> _What is being asked_
From the listing below, set down exactly the lines between the one holding "With ωB97X-D3(BJ), we obtain for the reactant-side" and the one holding "A: The energy", inclusive. No other line is wanted.

> _Given records_
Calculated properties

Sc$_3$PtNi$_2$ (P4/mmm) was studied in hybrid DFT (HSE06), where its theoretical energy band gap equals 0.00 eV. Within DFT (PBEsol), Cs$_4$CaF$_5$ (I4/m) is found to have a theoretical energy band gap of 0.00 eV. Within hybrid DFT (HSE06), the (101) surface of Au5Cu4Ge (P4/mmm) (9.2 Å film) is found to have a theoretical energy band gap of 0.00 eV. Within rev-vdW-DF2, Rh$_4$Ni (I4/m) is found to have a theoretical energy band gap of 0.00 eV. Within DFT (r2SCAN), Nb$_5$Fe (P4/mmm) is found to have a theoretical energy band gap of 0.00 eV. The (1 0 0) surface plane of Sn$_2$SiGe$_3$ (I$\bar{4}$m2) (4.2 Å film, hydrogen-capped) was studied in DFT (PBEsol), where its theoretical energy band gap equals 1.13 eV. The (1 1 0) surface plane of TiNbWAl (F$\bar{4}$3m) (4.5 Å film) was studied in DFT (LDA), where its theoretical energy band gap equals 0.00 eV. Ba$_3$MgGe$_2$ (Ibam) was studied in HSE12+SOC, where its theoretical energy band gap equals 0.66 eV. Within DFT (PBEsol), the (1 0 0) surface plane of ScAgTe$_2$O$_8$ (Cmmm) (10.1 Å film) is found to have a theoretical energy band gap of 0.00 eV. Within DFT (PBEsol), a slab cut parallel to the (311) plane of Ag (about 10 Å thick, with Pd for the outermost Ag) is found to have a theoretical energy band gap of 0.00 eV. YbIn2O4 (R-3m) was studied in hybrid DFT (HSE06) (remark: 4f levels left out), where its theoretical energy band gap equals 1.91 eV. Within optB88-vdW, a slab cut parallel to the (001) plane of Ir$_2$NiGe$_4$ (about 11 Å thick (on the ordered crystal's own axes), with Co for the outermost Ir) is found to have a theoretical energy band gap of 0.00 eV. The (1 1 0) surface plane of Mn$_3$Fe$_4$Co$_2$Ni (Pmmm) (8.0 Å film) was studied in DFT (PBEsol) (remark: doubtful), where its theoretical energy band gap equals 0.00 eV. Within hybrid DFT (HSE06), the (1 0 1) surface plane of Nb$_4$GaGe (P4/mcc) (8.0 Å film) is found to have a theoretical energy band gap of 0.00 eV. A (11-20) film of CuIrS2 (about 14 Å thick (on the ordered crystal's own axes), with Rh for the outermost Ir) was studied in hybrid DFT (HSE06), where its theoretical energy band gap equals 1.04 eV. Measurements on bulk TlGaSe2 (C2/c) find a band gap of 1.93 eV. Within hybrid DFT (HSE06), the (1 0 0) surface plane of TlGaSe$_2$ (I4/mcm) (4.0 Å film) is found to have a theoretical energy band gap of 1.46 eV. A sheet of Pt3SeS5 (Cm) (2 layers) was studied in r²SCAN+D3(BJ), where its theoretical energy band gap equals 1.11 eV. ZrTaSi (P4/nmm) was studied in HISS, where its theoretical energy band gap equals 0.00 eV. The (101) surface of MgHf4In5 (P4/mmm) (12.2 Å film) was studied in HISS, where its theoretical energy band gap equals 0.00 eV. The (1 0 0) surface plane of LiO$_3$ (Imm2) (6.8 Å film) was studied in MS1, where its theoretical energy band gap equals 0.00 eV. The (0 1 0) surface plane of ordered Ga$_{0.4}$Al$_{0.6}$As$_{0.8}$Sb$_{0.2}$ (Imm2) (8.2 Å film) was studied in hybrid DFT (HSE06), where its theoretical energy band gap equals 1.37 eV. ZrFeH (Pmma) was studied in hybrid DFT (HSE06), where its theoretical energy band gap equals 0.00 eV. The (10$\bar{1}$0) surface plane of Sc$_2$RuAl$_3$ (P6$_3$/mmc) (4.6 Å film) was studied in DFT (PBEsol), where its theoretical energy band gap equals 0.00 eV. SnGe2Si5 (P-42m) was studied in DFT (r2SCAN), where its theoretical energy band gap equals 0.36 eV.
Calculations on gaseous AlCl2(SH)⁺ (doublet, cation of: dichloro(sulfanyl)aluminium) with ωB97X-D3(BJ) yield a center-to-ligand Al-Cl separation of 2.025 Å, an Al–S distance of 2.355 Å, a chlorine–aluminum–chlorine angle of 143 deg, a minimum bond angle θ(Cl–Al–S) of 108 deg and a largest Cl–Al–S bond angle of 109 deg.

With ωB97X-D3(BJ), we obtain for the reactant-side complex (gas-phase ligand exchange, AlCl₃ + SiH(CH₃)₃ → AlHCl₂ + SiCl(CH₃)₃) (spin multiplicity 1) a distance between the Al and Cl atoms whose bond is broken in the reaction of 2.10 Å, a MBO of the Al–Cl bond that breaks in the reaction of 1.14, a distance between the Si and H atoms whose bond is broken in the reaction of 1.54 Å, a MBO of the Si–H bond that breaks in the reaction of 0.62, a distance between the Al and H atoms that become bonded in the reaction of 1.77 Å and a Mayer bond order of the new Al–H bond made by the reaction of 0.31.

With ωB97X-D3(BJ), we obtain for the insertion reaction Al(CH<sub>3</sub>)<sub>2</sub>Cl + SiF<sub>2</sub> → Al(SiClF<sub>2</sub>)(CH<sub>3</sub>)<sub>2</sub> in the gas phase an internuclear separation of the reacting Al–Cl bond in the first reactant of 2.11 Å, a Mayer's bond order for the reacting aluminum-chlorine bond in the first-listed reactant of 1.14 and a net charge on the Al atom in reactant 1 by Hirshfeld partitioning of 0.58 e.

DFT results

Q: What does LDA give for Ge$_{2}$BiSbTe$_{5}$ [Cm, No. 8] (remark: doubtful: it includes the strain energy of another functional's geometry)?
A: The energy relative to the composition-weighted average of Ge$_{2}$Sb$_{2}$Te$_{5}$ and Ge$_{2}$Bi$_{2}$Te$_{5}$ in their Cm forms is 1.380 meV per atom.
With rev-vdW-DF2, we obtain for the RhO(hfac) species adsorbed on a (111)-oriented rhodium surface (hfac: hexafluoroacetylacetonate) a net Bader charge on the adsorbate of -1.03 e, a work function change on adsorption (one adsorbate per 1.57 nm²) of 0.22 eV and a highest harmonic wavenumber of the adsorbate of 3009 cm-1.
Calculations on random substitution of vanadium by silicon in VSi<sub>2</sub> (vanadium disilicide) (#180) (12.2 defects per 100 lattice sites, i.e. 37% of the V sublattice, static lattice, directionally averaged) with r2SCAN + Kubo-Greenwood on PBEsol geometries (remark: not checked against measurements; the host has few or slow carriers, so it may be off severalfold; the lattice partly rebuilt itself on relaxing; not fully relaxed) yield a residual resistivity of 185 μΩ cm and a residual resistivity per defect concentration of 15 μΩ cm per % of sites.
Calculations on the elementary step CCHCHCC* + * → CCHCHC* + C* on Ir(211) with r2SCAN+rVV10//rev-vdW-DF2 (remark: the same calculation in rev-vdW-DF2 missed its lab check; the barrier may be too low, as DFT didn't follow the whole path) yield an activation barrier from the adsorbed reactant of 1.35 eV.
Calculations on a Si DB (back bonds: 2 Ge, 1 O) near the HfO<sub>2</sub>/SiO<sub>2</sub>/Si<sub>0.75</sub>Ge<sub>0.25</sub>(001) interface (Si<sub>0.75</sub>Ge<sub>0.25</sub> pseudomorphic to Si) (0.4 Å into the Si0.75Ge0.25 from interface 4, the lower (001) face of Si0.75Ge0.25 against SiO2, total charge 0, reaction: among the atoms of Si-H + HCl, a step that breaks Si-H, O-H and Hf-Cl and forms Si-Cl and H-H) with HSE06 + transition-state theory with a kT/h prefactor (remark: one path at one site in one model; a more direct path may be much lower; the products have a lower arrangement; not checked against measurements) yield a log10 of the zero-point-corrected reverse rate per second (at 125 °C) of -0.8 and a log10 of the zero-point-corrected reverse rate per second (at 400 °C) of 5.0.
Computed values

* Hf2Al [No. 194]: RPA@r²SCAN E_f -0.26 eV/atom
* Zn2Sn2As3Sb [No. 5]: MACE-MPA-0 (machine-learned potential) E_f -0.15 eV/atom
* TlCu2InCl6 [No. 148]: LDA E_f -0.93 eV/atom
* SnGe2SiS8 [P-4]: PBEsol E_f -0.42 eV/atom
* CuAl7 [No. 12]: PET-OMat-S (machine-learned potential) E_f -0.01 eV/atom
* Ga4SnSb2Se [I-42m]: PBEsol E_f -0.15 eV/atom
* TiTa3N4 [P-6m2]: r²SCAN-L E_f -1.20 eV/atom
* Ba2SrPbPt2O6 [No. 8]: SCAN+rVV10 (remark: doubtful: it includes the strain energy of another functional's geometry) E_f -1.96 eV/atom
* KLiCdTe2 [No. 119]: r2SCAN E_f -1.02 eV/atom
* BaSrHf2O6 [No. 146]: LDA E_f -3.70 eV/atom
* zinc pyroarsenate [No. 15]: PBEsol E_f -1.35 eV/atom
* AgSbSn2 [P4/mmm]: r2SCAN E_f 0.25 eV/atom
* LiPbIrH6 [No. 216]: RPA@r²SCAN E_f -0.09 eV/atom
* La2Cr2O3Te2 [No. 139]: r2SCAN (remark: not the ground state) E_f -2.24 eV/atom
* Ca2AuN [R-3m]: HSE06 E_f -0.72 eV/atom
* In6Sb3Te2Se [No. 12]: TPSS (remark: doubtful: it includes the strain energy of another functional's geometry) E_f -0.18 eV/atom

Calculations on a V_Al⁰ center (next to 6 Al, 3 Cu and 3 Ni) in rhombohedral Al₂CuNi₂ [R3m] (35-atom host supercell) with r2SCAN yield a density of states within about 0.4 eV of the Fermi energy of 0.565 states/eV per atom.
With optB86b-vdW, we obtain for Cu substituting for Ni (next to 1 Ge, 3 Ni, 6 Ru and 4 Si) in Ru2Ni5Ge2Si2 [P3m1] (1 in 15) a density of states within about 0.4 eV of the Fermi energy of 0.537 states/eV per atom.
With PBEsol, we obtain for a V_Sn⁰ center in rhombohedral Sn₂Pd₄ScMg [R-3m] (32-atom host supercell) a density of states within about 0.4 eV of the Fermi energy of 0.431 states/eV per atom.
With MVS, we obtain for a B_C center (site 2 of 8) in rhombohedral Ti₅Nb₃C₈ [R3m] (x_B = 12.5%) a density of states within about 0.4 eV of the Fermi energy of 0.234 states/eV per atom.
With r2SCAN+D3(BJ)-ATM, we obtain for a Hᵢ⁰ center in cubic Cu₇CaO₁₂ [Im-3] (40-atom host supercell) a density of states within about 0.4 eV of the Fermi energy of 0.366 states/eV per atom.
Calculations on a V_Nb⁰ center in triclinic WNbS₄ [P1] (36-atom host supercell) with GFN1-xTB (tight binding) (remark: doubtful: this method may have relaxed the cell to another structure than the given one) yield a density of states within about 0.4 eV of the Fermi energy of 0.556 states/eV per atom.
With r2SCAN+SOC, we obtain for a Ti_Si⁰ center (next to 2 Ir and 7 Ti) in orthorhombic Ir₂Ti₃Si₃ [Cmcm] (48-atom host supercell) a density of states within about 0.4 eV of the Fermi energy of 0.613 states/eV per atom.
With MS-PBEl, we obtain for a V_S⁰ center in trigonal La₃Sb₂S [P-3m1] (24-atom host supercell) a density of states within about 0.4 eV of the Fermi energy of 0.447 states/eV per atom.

> _Exercise response_
With ωB97X-D3(BJ), we obtain for the reactant-side complex (gas-phase ligand exchange, AlCl₃ + SiH(CH₃)₃ → AlHCl₂ + SiCl(CH₃)₃) (spin multiplicity 1) a distance between the Al and Cl atoms whose bond is broken in the reaction of 2.10 Å, a MBO of the Al–Cl bond that breaks in the reaction of 1.14, a distance between the Si and H atoms whose bond is broken in the reaction of 1.54 Å, a MBO of the Si–H bond that breaks in the reaction of 0.62, a distance between the Al and H atoms that become bonded in the reaction of 1.77 Å and a Mayer bond order of the new Al–H bond made by the reaction of 0.31.

With ωB97X-D3(BJ), we obtain for the insertion reaction Al(CH<sub>3</sub>)<sub>2</sub>Cl + SiF<sub>2</sub> → Al(SiClF<sub>2</sub>)(CH<sub>3</sub>)<sub>2</sub> in the gas phase an internuclear separation of the reacting Al–Cl bond in the first reactant of 2.11 Å, a Mayer's bond order for the reacting aluminum-chlorine bond in the first-listed reactant of 1.14 and a net charge on the Al atom in reactant 1 by Hirshfeld partitioning of 0.58 e.

DFT results

Q: What does LDA give for Ge$_{2}$BiSbTe$_{5}$ [Cm, No. 8] (remark: doubtful: it includes the strain energy of another functional's geometry)?
A: The energy relative to the composition-weighted average of Ge$_{2}$Sb$_{2}$Te$_{5}$ and Ge$_{2}$Bi$_{2}$Te$_{5}$ in their Cm forms is 1.380 meV per atom.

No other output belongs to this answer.